Look below for the line holding "Co 5.029 -5.047 -14.171" and the line holding "Ga 3.751 -3.759 -12.387". Repeat those two and everything between, exactly.
- - - - - - -
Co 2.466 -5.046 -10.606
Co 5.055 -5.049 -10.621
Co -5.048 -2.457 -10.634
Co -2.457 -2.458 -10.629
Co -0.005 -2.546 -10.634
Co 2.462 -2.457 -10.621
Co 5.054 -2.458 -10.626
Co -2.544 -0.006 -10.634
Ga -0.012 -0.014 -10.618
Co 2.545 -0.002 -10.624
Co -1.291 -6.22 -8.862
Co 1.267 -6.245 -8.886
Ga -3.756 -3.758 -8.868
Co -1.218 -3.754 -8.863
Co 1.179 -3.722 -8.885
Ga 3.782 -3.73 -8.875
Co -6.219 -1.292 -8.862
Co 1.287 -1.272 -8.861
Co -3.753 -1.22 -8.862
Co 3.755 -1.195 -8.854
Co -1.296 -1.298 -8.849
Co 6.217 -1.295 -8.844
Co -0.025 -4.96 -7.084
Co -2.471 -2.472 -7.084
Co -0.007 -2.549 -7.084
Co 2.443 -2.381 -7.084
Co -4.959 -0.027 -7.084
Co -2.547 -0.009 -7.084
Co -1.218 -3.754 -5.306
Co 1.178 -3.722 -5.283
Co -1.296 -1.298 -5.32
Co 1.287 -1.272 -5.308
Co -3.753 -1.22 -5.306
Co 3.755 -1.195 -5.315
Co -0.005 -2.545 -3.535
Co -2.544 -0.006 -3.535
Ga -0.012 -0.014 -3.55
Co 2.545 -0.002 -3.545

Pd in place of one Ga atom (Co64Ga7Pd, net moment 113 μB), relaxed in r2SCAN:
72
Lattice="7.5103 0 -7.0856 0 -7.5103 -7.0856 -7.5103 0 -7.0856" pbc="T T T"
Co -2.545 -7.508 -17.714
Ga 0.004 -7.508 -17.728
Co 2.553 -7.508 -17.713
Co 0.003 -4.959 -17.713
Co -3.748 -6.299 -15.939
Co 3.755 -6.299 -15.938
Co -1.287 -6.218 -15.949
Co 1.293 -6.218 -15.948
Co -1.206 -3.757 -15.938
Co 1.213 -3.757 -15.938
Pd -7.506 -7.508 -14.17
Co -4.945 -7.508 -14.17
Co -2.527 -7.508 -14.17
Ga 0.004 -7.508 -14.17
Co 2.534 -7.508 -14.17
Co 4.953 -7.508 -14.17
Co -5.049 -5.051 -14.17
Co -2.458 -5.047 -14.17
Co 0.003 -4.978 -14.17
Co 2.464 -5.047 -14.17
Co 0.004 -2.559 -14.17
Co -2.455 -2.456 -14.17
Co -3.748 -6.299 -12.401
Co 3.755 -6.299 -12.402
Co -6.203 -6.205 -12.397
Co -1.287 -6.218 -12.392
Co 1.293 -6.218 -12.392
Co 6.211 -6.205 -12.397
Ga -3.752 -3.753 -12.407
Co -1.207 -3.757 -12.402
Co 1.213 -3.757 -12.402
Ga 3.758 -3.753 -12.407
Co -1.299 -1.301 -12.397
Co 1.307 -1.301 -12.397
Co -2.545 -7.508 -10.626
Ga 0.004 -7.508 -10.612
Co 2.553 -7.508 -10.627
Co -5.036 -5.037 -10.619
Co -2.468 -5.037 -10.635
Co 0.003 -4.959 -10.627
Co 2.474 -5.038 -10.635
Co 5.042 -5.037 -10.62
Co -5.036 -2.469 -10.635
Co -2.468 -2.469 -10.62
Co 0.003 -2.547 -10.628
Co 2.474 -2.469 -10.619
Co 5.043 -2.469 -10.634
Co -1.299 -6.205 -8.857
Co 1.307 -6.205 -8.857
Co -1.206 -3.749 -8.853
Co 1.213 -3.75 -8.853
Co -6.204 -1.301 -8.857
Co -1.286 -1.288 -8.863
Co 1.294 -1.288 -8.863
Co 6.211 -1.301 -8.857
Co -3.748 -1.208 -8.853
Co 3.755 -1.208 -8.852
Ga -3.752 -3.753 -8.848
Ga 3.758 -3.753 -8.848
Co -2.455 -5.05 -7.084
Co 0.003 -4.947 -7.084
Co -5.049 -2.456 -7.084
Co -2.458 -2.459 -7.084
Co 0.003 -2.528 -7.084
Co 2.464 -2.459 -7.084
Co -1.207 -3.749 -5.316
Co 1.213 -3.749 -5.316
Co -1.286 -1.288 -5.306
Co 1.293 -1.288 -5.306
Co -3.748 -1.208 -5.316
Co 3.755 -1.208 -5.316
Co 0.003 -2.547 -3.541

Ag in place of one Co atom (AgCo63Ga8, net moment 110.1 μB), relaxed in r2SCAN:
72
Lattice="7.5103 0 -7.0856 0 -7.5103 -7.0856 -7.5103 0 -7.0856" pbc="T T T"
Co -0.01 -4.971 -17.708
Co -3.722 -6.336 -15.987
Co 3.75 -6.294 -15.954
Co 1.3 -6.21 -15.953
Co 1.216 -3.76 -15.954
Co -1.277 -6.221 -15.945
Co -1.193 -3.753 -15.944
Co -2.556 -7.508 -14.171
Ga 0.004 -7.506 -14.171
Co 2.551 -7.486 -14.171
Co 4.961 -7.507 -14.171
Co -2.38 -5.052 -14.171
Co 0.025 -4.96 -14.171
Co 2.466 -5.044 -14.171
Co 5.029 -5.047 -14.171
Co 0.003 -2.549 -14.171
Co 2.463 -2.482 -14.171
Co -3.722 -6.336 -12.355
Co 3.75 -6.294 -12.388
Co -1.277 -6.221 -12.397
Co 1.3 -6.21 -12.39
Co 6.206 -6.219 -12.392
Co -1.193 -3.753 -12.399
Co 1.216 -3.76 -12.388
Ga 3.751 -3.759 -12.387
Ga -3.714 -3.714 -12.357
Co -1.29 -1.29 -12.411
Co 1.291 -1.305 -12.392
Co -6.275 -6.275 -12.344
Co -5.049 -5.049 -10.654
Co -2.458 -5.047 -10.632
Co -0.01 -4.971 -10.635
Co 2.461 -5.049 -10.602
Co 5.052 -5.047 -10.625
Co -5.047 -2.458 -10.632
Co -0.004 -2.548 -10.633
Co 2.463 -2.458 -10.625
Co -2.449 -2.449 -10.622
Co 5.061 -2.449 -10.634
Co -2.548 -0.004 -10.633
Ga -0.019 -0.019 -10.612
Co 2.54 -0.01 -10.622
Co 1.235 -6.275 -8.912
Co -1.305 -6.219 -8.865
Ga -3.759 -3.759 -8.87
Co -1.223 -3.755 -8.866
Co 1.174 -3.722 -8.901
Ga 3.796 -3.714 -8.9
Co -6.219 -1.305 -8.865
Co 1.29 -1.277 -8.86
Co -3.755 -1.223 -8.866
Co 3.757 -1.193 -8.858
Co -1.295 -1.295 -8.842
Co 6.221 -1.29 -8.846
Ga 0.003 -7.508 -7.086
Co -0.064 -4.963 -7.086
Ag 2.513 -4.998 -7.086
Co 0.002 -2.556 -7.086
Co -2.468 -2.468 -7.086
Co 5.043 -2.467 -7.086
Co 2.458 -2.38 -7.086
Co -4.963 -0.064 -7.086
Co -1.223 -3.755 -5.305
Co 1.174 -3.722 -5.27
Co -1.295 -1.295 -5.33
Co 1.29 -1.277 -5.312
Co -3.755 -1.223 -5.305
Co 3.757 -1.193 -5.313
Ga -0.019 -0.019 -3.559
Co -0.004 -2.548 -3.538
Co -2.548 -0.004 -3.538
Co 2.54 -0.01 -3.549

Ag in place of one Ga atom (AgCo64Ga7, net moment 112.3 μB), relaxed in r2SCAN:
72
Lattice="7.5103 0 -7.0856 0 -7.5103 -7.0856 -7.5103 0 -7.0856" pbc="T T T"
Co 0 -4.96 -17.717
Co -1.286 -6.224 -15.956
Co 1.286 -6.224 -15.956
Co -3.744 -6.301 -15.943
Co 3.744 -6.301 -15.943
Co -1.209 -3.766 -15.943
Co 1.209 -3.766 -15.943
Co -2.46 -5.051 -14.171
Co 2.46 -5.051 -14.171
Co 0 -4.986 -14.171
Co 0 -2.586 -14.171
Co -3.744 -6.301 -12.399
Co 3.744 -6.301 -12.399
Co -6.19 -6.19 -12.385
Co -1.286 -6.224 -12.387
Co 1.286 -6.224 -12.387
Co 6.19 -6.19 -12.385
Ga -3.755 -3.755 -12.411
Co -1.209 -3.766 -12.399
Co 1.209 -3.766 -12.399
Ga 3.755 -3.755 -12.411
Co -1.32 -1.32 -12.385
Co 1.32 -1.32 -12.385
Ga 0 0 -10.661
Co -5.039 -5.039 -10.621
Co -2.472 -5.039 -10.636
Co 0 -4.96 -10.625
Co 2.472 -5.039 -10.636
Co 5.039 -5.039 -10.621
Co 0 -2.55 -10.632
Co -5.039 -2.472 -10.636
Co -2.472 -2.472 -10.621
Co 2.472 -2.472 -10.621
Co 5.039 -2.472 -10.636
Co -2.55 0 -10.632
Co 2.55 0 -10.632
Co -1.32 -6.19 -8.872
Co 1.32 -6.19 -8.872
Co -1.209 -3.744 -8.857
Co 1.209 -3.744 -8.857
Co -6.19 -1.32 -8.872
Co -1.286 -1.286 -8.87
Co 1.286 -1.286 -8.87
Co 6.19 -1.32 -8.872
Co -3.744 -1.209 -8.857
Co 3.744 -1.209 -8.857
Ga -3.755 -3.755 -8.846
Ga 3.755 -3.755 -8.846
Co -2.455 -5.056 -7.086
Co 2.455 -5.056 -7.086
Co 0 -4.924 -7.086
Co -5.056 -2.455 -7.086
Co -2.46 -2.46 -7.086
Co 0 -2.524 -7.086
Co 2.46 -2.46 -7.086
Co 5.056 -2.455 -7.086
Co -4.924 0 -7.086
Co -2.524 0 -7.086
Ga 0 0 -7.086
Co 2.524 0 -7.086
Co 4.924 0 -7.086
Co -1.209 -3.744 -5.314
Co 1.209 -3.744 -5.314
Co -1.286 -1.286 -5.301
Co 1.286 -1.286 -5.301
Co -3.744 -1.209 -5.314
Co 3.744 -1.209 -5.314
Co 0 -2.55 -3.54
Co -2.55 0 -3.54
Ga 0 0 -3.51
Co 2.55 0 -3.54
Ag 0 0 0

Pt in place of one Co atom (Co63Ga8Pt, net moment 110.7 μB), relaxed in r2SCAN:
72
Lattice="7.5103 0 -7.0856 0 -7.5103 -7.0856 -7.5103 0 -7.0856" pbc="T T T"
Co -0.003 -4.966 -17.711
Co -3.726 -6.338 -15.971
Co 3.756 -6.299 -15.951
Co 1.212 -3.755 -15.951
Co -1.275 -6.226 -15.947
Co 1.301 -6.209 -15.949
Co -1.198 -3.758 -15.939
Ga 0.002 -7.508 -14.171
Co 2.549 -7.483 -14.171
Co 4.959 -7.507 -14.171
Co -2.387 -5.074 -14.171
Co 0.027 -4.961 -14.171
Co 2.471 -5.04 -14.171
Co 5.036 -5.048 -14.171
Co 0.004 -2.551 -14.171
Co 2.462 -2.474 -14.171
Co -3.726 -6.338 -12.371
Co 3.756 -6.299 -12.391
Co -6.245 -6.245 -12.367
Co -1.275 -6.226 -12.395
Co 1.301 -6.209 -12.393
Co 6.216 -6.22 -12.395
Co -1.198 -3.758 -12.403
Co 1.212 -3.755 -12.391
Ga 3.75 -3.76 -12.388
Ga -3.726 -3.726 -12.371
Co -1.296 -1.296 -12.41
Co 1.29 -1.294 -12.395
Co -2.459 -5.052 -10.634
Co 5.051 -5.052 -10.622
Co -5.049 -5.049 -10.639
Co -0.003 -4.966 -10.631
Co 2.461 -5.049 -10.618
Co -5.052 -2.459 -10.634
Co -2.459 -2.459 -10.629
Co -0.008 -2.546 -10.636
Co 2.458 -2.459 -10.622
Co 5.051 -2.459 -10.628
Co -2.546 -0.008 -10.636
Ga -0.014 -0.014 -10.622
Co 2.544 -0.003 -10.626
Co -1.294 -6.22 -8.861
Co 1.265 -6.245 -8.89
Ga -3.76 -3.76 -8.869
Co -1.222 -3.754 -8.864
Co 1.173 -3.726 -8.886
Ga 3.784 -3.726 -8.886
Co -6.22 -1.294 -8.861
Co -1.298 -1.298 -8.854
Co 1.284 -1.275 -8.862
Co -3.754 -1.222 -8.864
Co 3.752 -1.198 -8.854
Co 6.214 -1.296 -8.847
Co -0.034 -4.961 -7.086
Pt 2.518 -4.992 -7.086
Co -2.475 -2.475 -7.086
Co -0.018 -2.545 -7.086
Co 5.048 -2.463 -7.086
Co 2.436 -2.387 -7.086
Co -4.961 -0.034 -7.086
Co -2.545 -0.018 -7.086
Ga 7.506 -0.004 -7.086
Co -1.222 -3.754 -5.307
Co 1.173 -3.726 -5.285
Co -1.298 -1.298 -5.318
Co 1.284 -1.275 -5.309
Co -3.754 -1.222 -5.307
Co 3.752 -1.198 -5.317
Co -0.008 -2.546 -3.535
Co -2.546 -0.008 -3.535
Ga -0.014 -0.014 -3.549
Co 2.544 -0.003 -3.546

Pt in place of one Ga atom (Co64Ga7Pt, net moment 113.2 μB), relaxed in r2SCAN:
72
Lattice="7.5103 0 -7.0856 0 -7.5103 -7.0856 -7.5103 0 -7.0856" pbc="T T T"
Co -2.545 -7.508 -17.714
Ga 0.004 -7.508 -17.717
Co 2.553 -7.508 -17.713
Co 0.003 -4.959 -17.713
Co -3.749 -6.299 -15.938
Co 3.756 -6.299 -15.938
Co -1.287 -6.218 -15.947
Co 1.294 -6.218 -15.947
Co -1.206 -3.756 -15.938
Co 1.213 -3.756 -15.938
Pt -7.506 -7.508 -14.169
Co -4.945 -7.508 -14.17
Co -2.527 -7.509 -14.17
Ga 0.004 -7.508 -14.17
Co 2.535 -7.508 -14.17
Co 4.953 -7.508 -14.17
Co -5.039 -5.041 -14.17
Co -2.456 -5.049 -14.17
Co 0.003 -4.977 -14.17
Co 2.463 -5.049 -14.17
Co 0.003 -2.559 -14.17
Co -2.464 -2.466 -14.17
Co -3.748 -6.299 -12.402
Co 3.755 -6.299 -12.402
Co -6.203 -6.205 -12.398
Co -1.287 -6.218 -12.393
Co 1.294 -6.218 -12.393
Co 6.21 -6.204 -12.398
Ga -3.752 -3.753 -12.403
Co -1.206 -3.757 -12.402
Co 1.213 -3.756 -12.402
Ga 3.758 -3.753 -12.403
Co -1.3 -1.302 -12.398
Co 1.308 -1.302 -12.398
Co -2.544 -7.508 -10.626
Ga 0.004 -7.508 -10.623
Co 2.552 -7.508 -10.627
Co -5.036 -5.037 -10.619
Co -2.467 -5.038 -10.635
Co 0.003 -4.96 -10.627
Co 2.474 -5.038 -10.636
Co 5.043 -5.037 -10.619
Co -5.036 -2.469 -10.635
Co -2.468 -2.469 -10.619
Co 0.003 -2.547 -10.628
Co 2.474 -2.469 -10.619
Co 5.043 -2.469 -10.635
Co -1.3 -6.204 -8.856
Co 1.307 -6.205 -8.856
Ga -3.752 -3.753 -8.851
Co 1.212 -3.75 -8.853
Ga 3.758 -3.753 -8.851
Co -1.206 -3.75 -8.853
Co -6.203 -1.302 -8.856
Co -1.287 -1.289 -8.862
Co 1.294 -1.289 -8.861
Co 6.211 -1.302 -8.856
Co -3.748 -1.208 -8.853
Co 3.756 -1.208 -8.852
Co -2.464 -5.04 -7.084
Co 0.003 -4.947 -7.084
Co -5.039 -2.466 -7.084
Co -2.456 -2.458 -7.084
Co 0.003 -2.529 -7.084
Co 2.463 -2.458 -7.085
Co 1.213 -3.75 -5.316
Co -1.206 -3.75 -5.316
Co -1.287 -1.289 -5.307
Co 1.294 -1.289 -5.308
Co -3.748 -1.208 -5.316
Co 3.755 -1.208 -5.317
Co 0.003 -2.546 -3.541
- - - - - - -
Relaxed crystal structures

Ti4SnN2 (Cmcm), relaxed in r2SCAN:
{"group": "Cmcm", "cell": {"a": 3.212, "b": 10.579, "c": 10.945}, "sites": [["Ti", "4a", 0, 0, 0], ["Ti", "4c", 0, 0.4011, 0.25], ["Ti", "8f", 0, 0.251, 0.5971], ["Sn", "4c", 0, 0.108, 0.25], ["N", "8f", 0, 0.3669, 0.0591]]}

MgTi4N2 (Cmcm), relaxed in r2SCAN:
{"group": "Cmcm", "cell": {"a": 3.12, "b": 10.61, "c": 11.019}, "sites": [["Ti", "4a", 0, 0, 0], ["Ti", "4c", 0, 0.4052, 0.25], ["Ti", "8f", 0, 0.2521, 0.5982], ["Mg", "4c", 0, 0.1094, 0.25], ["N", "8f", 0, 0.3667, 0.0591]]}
- - - - - - -
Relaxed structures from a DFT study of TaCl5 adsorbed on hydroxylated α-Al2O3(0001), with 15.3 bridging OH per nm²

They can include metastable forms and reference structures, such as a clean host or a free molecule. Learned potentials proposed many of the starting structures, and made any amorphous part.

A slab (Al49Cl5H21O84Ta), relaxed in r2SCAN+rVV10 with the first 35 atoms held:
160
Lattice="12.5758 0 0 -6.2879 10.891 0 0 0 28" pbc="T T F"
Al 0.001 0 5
- - - - - - -
→ Task answer:
Co 5.029 -5.047 -14.171
Co 0.003 -2.549 -14.171
Co 2.463 -2.482 -14.171
Co -3.722 -6.336 -12.355
Co 3.75 -6.294 -12.388
Co -1.277 -6.221 -12.397
Co 1.3 -6.21 -12.39
Co 6.206 -6.219 -12.392
Co -1.193 -3.753 -12.399
Co 1.216 -3.76 -12.388
Ga 3.751 -3.759 -12.387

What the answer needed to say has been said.